> **Problem details**: Everything from the line containing "Mo 4.208 1.458 10.545" to the end of the data must be duplicated word for word, and nothing else may appear.

> **Given records**:
-=-=-

Mo 4.8 6.056 16.322
N 1.719 6.328 16.268
C 2.885 7.013 16.28
C 5.979 7.805 16.319
N -4.531 8.29 16.322
C -0.475 8.539 16.256
N 3.474 9.952 16.297
N -1.584 9.315 16.386
Mo 4.136 1.151 16.472
C 7.457 1.512 17.028
N 6.695 0.517 17.113
C 2.961 4.385 17.127
C 8.285 5.699 17.078
N 7.966 4.526 17.201
N 3.835 4.911 17.781
C 3.864 1.63 18.479
N 3.661 1.836 19.615

A slab (C11Mo84N11), relaxed in rev-vdW-DF2 with the first 42 atoms held:
106
Lattice="11.7814 0 0 -5.8907 10.203 0 0 0 27.5" pbc="T T F"
Mo 9.257 0.486 6
Mo 1.683 1.943 6
Mo 5.891 3.401 6
Mo -1.683 4.859 6
Mo 2.525 6.316 6
Mo 6.732 7.774 6
Mo -0.841 9.231 6
Mo 6.732 0.972 6.909
Mo -0.841 2.429 6.909
Mo 3.366 3.887 6.909
Mo 7.574 5.344 6.909
Mo 0 6.802 6.909
Mo 4.208 8.26 6.909
Mo -3.366 9.717 6.909
Mo 0 0 7.818
Mo 4.208 1.458 7.818
Mo 8.415 2.915 7.818
Mo 0.842 4.373 7.818
Mo 5.049 5.83 7.818
Mo -2.525 7.288 7.818
Mo 1.683 8.745 7.818
Mo 9.257 0.486 8.727
Mo 1.683 1.943 8.727
Mo 5.891 3.401 8.727
Mo -1.683 4.859 8.727
Mo 2.525 6.316 8.727
Mo 6.732 7.774 8.727
Mo -0.841 9.231 8.727
Mo 6.732 0.972 9.636
Mo -0.841 2.429 9.636
Mo 3.366 3.887 9.636
Mo 7.574 5.344 9.636
Mo 0 6.802 9.636
Mo 4.208 8.26 9.636
Mo -3.366 9.717 9.636
Mo 0 0 10.545
Mo 4.208 1.458 10.545
Mo 8.415 2.915 10.545
Mo 0.842 4.373 10.545
Mo 5.049 5.83 10.545
Mo -2.525 7.288 10.545
Mo 1.683 8.745 10.545
Mo 5.9 3.407 11.344
Mo 9.261 0.487 11.478
Mo 1.674 1.946 11.463
Mo -1.685 4.861 11.479
Mo 2.514 6.325 11.474
Mo 6.732 7.77 11.468
Mo -0.847 9.212 11.468
Mo 6.741 0.961 12.319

-=-=-

> **Solution**:
Mo 4.208 1.458 10.545
Mo 8.415 2.915 10.545
Mo 0.842 4.373 10.545
Mo 5.049 5.83 10.545
Mo -2.525 7.288 10.545
Mo 1.683 8.745 10.545
Mo 5.9 3.407 11.344
Mo 9.261 0.487 11.478
Mo 1.674 1.946 11.463
Mo -1.685 4.861 11.479
Mo 2.514 6.325 11.474
Mo 6.732 7.77 11.468
Mo -0.847 9.212 11.468
Mo 6.741 0.961 12.319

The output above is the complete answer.